* TASK INSTRUCTIONS:
Copy exactly the lines of the records below, and only those lines, beginning with the line that contains "Q: What does r²SCAN give for polar" and ending with the line that contains "A: The lattice".

Stored data:
Computed values

Compound & Symmetry & Functional & Result \\
\hline
NaZn$_2$O(BO$_3$) & P2$_1$/c, #14 & HSE06 hybrid DFT & computed band gap 4.11 eV \\
Sn5O2(PO4)2 & P-1 & r2SCAN meta-GGA & E$_f$ -1.85 eV atom⁻¹ \\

First-principles data

* MoZr (Imma, orthorhombic): r2SCAN meta-GGA energy of formation -0.01 eV per atom
* Al2NbTi9 (P4/mmm, tetragonal): r2SCAN meta-GGA energy of formation -0.14 eV per atom
* ScMgRbBr6 (P-31c, trigonal): r2SCAN+rVV10 energy of formation -1.88 eV per atom
* La7Br12Cl (R-3, rhombohedral): r2SCAN+rVV10 energy of formation -2.03 eV per atom
* PuInCl5 (C2/c, monoclinic): r2SCAN+rVV10 energy of formation -1.77 eV per atom
* K2Co3AcF12 (R-3): r2SCAN+U energy of formation -2.94 eV per atom
* RhRuYP2 (I-4m2, tetragonal): r2SCAN meta-GGA energy of formation -1.15 eV per atom
* Fr2NaPuCl6 (Fm-3m): r2SCAN+U energy of formation -2.35 eV per atom
* PtY5Se4 (I4/mmm, tetragonal): r2SCAN meta-GGA energy of formation -1.87 eV per atom
* Ag3SF (R3, rhombohedral): r2SCAN meta-GGA energy of formation -0.53 eV per atom
* Ag2Zn2Ga5 (P-1): r2SCAN meta-GGA energy of formation 0.07 eV per atom
* Ba6ZnCo5Si6O24 (P1): r2SCAN+U energy of formation -2.76 eV per atom
* La12Ru6In (Im-3): r2SCAN meta-GGA energy of formation -0.29 eV per atom
* beta-RbMnCl3·2H2O: r2SCAN+U energy of formation -1.47 eV per atom
* Ac3CoO6 (Cmc21): r2SCAN+U energy of formation -3.10 eV per atom
* ZrCu2Bi2O4S2 (I4/mmm, tetragonal): r2SCAN meta-GGA energy of formation -1.53 eV per atom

compound; system; theory; remark; lg(k/s⁻¹) for passage over the barrier from the adsorbed state at 100 °C; lg(k/s⁻¹) for passage over the barrier from the adsorbed state at 200 °C; lg(k/s⁻¹) for passage over the barrier from the adsorbed state at 300 °C; lg(k/s⁻¹) for passage over the barrier from the adsorbed state at 400 °C
OH- and H-passivated Si(100)-2×1 with one of each per dimer, lined up on opposite sides of the dimer row; reaction O-H* + AlMe3 → O-AlMe2* + CH4 (first ligand exchange), periodic cell with a 1.18 nm² cross section; transition-state theory on r2SCAN+rVV10; this method missed its lab check on barriers; 6.6; 8.2; 9.3; 10.0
Task: estimate the r²SCAN-D4/SMD//B3LYP-D4 result for the aqueous cleavage of the Si-O bond of Si(OH)3-OSi(OH)F2 (a cluster model of SiO2) by HF2⁻ (3 further explicit waters, etchant at 1 mol/L, associative path) (remark: this method missed its lab check).
Answer: ΔG of the reactant complex vs. separated reactants (25 °C) -19.2 kJ mol⁻¹, relative Gibbs energy of TS1 (Si-F formation, 25 °C, separated reactants taken as zero) 15.7 kJ mol⁻¹, G_rel of the intermediate (adduct, 25 °C, separated reactants as reference) -4.6 kJ mol⁻¹, ΔG(TS2, Si–O cleavage + H transfer) vs. separated reactants at 25 °C 19.0 kJ mol⁻¹ and product-complex free energy at 25 °C, referenced to the free reactants -28.4 kJ mol⁻¹

Q: What does a mean-field microkinetic model on optB88-vdW//rev-vdW-DF2 (worse than guessing on published processes) give for thermal ALD of RuAl on Al-terminated RuAl(100) using Ru(CO)₅ and then Al(CH₃)₃ (doses: 10 Pa for 2 s then 100 Pa for 10 s, with 5 s purges) (remark: this model missed its lab check; growth from the precursor alone may be false; the model has no sink for the precursor's carbon, so any that stays limits growth; no growth of RuAl, with solid C favoured; that may be false, as this functional puts deposition too far uphill)?
A: The net per-cycle Al growth at 100 °C is 0.00 atoms/nm², the net per-cycle Ru growth at 100 °C is 0.00 atoms/nm², the net per-cycle Al growth at 200 °C is 0.00 atoms/nm² and the net per-cycle Ru growth at 200 °C is 0.00 atoms/nm².

Q: What does r²SCAN give for an In atom (neighbours O at 2.08, 2.12, 2.12, 2.14 and 2.57 Å; nearest metal Zn at 3.08 Å; 4.21 Å from the defect) at an O vacancy (charge +1; the missing O was bonded to 1 In, 1 Ga and 2 Zn; nearest metals Zn at 1.7 Å, Zn at 2.0 Å, In at 2.3 Å, Ga at 2.9 Å and Ga at 3.7 Å) in non-crystalline In–Ga–Zn oxide with [In]:[Ga]:[Zn] = 1:1:2 (remark: not checked against measurements; a learned potential made the glass; this method's Ga and In couplings were 30 to 70% too small in two measured radicals; the isotropic part lacks core polarization; this form is never the stable one in HSE06)?
A: The isotropic hyperfine constant A_iso of ¹¹⁵In is 83.9 MHz, the ¹¹⁵In A-tensor principal value (smallest by absolute value) is 82.7 MHz, the ¹¹⁵In HFCC (intermediate-magnitude principal component) is 83.0 MHz and the strongest principal hyperfine coupling to the indium-115 nucleus is 85.9 MHz.

Q: What does r²SCAN give for polar orthorhombic (Pca21) Hf0.5Zr0.5O2 with Lu on 6.25% of the cation sites and compensating vacancies on 1.56% of the O sites ((001) film at -2% biaxial strain, one quasi-random Hf15Zr15Lu2O63 cell) (remark: not checked against measurements)?
A: The lattice constant a is 5.166 angstrom, the lattice constant b is 4.960 angstrom and the cell parameter c is 5.168 angstrom.

Q: What does CCSD(T)//ωB97X-D3(BJ) give for the gas-phase ion-pair formation e⁻ + SiH3(SMe) → SiH2(SMe)⁺ + H⁻ + e⁻ (remark: not checked against measurements)?
A: The 0 K thermochemical limit for the reaction is 10.03 eV.

Q: What does LAK on r²SCAN geometries give for a Zn atom (bonded to 4 O; 3.17 Å from the defect) at interstitial H (charge -1; as a hydroxyl; nearest metals Zn at 2.3 Å, Zn at 2.5 Å, Ga at 2.6 Å, Zn at 2.6 Å and Ga at 2.7 Å) in amorphous InGaZnO₄ (a-InGaZnO₄) (remark: such values missed their lab check; a learned potential made the glass; metals trap two of the electrons, and in HSE06 such forms are almost never as stable as charge +1)?
A: The ⁶⁷Zn NMR quadrupolar coupling parameter C_Q is 22.3 MHz.

Q: What does HSE06-D3(BJ)//r²SCAN+rVV10 give for the reaction O-Si(SiCl3)Cl2* + H2O → O-Si(SiCl3)Cl(OH)* + HCl (co-reactant's ligand exchange; following O-H* + Si2Cl6 → O-Si(SiCl3)Cl2* + HCl; the grafted Si is bonded to one O of the surface; SiCl3 = trichlorosilyl) on hydroxylated α-cristobalite SiO₂(101) with 4.9 single silanols per nm² (A = 1.63 nm² per surface cell) (remark: not checked against measurements)?
A: The binding energy before reaction (negative if bound) is -0.59 eV, the reaction energy after desorption of the gaseous product, relative to the separated reactants is -0.22 eV, the E_rxn with the gaseous product still adsorbed, relative to the separated reactants is -0.63 eV and the energy required to desorb the gaseous product is 0.42 eV.

Task: estimate the r²SCAN result for polar orthorhombic (Pca21) HfO₂ with Ce on 6.25% of the cation sites (coherent with the (001) plane of the polar phase at -2% biaxial strain, in its own most stable orientation, one SQS supercell (Hf₃₀Ce₂O₆₄)) (remark: not checked against measurements).
Answer: smallest of the three pseudocubic lattice parameters 4.957 angstrom, bpc (apc ≤ bpc ≤ cpc) 5.163 angstrom and longest pseudocubic lattice parameter 5.288 angstrom

Task: estimate the harmonic transition-state theory on r²SCAN+rVV10//rev-vdW-DF2 result for the reaction Ru(C2H5)Cp(CO)2* + O* → Ru(C2H4)Cp(CO)2* + OH* on Ru(0001) precovered with 5.0 O per nm² (in-plane cell area 1.59 nm²) (remark: the same calculation in rev-vdW-DF2 missed its lab check on clean surfaces' barriers; may be too fast, as any rise to the separated fragments isn't counted).
Answer: 200 °C forward rate constant per site at unit coverages, log10(k/s⁻¹) -3.1, 300 °C forward rate constant per site at unit coverages, log10(k/s⁻¹) -0.4 and 400 °C forward rate constant per site at unit coverages, log10(k/s⁻¹) 1.4

Task: estimate the harmonic transition-state theory on RPBE//rev-vdW-DF2 result for the reaction Al(CH3CH(CH2)CH3)(CH3)* → Al(CH3CH(CH2)CH3)* + CH3* on Al-terminated γ-TiAl(110).
Answer: log₁₀ of the forward rate constant kf (s⁻¹) at 200 °C 12.7, log₁₀ of the forward rate constant kf (s⁻¹) at 300 °C 12.7, log₁₀ of the forward rate constant kf (s⁻¹) at 400 °C 12.7 and log10 of the backward rate constant in site⁻¹ s⁻¹ at 300 °C and unit coverages 9.9

Q: What does transition-state theory on rev-vdW-DF2//r²SCAN+rVV10 give for the reaction C4H12NOSi* + H* → C4H13NOSi at a full inhibitor layer of bis(dimethylamino)dimethylsilane (bound by SiMe2(NMe2)2 + H* → SiC4H12N* + C2H7N; 1.4 per nm²) on Cu₂O(100) model of the Cu native oxide, with 5.6 bridging OH sites per nm² (A = 1.43 nm² per cell) (remark: r2SCAN+rVV10 missed its lab check on layers' densities and losses; a higher saddle may lie on the way; the saddle may be that of another motion)?
A: The forward activation energy from the Arrhenius equation at 250 °C is 2.00 eV, the log10(kf/s⁻¹) at 250 °C is -6.8 and the lg(k_rev/s⁻¹), T = 250 °C is 11.3.

Q: What does PBEsol give for LaLuO₃ with the perovskite structure (biaxially strained (001) film, ε = -1%, space group P21/m, pseudo-cubic frame with a ≤ b) (remark: not checked against measurements)?
A: The a is 4.096 angstrom, the lattice parameter b is 4.096 angstrom, the unit-cell edge length c is 4.174 angstrom, the cell volume divided by the number of formula units is 70.01 Å3, the mean angle subtended at a shared anion by adjacent octahedral cations is 142.3 ° and the max. cell-angle deviation from 90° is 1.7 °.

Task: estimate the r²SCAN result for an O atom (bonded to 1 In and 2 Ga; 2.86 Å from the defect) at an O vacancy (charge +2; the missing O was bonded to 2 In, 1 Ga and 1 Zn; nearest metals Ga at 2.1 Å, In at 2.3 Å, Zn at 2.5 Å, In at 2.7 Å and Ga at 3.6 Å) in non-crystalline In–Ga–Zn oxide with [In]:[Ga]:[Zn] = 1:3:2 (remark: such values missed their lab check; a learned potential made the glass; includes a lasting rearrangement of the glass).
Answer: ¹⁷O C_Q 4.78 MHz and electric-field-gradient (EFG) asymmetry η 0.35

Q: What does PBEsol ΔSCF on r²SCAN+rVV10 geometries give for an Al atom (bonded to 3 Cl, and to O of the surface) of intact adsorbed AlCl3 on a-HfO₂ (6.7 OH/nm²) (adsorption density 0.84 nm⁻²) (remark: not checked against measurements; one small patch, and a learned potential made the glass; a bond of the surface opens)?
A: The Al 2p3/2 binding energy shift relative to Al bonded to 3 Cl in gas-phase AlCl₃ is -3.16 eV.

Q: What does a collision-limit estimate on PBE0-D3(BJ) give for the gas-phase reaction MoO2Cl2(NHMe2) → MoO2Cl2 + HNMe2 (remark: not checked against measurements)?
A: The common logarithm of an upper bound on the high-pressure-limit rate constant in s⁻¹ at 200 °C is 9.2, the common logarithm of an upper bound on the high-pressure-limit rate constant in s⁻¹ at 300 °C is 10.8 and the common logarithm of an upper bound on the high-pressure-limit rate constant in s⁻¹ at 400 °C is 12.0.

Q: What does r²SCAN+rVV10 give for single Hf atom on unsupported 1H-phase WS₂ monolayer with a W vacancy and three of the S atoms bonded to it also missing, cut from the upper face (at the site where it settles coming from above) (remark: this method missed its lab check)?
A: The height above the mid-plane of the sheet is -0.13 angstrom.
With DFT (r2SCAN), we obtain for the (11-20) surface plane of HfZrAsP (P-6m2) (5.5 Å thin film) a mean nearest-neighbor separation of 2.517 Å, a vertical distance between the film's topmost and bottommost nuclei of 4.031 Å and a closest atom–atom distance of 2.436 Å.

With DFT-PBEsol, we obtain for YFeF6 (C2/m) a closest atom–atom distance of 1.926 Å.

Calculations on a selenium atom occupying a sulfur lattice site (Se_S) (site 6 of 8) in ordered Cd0.125Zn0.875S (Pm) (sublattice concentration 1/16) with DFT-PBEsol yield a substitution energy of 0.40 eV.

With DFT (LDA), we obtain for a neutral Co-on-Ga antisite in V2CoGa (P4/mmm) (32-atom cell) a DOS within ~0.4 eV of EF of 1.106 states/eV per atom.

With HSE12s, we obtain for the (10-10) surface plane of Y2Co3Ge (P63/mmc) (9.0 Å thin film) a DOS within ~0.2 eV of EF of 0.308 states/eV per atom and a spin polarisation near the Fermi level of 35.92 %.

With DFT (r2SCAN), we obtain for an antimony atom occupying a tungsten lattice site (Sb_W) in BaWO4 (C2/c) (sublattice concentration 1/4) a net μ_spin per cell of 1 μ_B and a largest single-site spin moment (m_max) of 0.177 μ_B.

With BEEF-vdW, we obtain for TaV3Cu2 (Amm2) a mean atomic volume of 14.0 Å³/atom.

Calculations on a bismuth atom occupying a zinc lattice site (Bi_Zn) in Ti2ZnN (P63/mmc) (sublattice concentration 1/8) with r²SCAN+SOC yield a DOS within ~0.4 eV of EF of 0.448 states/eV per atom.

Calculations on BaZrP2 (C2/m) with DFT (r2SCAN) yield a Debye temperature ΘD from the average sound velocity of 352.6 K.

With r²SCAN+D3(BJ), we obtain for Sb3Se2S (P1) (remark: doubtful: it includes the strain energy of another functional's geometry) a ΔE_mix vs. Imm2 SbSe and Imm2 SbS of 2.580 meV atom⁻¹.

Calculations on a nickel atom occupying a cobalt lattice site (Ni_Co) in ScCo4Al (F-43m) (sublattice concentration 1/16) with PBEsol+DMFT yield a maximum PM-phase persistent d-shell moment of 0.420 μ_B and a maximum equal-time d-shell moment of 1.478 μ_B.

Calculations on a two-dimensional crystal of Bi2OS2 (C2/m) (2L) with r²SCAN+D3(BJ) yield an electron affinity (EA) of 3.42 eV.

* TASK OUTPUT:
Q: What does r²SCAN give for polar orthorhombic (Pca21) Hf0.5Zr0.5O2 with Lu on 6.25% of the cation sites and compensating vacancies on 1.56% of the O sites ((001) film at -2% biaxial strain, one quasi-random Hf15Zr15Lu2O63 cell) (remark: not checked against measurements)?
A: The lattice constant a is 5.166 angstrom, the lattice constant b is 4.960 angstrom and the cell parameter c is 5.168 angstrom.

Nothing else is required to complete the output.